**DIRECTIONS:** The answer must be a single number: how many lines of the entries below include "orthorhombic".

- - -

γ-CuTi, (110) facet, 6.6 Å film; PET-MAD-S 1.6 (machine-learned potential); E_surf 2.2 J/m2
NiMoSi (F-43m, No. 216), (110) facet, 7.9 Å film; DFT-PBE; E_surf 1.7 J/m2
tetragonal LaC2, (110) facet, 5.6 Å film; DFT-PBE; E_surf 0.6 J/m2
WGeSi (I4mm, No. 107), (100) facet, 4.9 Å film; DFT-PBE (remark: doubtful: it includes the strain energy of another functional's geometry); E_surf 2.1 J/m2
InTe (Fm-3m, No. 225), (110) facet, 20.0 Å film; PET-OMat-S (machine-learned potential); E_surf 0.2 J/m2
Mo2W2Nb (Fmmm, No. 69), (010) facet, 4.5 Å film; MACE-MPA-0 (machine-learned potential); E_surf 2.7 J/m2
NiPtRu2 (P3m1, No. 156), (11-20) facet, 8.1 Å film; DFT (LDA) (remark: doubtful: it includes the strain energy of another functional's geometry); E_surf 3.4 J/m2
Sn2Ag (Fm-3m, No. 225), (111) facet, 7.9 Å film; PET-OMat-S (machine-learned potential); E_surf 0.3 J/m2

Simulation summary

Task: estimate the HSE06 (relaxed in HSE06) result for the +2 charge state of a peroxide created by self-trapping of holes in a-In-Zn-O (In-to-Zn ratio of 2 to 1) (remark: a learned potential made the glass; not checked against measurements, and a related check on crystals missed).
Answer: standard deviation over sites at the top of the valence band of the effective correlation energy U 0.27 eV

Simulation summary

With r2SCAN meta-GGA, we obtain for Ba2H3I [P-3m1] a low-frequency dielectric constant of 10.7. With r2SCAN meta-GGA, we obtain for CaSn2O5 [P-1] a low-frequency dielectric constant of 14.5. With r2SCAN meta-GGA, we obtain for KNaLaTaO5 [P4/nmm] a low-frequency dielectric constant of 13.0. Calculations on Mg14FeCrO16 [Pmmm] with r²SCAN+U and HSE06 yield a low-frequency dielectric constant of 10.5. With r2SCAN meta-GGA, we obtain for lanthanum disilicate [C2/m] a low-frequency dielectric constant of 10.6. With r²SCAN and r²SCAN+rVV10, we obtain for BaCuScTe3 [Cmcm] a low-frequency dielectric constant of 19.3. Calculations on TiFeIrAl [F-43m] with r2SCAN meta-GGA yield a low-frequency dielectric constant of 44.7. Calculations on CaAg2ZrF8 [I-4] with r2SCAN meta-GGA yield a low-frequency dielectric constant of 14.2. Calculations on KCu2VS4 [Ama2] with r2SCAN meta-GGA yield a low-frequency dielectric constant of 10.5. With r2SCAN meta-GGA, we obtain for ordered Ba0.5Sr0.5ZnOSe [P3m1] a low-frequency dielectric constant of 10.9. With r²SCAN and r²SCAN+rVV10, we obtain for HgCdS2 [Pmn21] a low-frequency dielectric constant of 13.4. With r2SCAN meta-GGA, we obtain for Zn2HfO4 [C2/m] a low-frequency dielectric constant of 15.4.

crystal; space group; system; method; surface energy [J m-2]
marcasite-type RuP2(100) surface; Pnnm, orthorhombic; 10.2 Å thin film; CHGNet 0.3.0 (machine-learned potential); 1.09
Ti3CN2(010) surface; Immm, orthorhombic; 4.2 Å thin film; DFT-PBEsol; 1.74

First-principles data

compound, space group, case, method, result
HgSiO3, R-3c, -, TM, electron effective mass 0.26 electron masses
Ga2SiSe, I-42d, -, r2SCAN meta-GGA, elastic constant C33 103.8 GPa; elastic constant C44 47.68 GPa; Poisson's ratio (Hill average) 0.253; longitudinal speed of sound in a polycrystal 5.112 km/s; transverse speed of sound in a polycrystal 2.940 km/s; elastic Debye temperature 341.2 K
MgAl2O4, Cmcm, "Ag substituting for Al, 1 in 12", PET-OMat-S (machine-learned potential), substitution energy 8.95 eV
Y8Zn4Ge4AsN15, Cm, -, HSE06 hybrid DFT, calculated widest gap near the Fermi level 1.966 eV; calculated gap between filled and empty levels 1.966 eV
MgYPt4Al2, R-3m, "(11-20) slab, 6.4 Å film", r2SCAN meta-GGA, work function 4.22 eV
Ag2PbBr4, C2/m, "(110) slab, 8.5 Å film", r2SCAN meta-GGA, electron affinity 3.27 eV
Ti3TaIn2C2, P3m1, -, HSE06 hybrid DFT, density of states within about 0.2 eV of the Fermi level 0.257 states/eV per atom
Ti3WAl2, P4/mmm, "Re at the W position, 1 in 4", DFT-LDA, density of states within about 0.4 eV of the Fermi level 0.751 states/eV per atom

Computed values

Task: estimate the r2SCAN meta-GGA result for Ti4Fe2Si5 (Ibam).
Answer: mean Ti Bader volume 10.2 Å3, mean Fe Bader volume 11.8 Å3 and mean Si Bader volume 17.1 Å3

- - -

**SOLUTION:** 2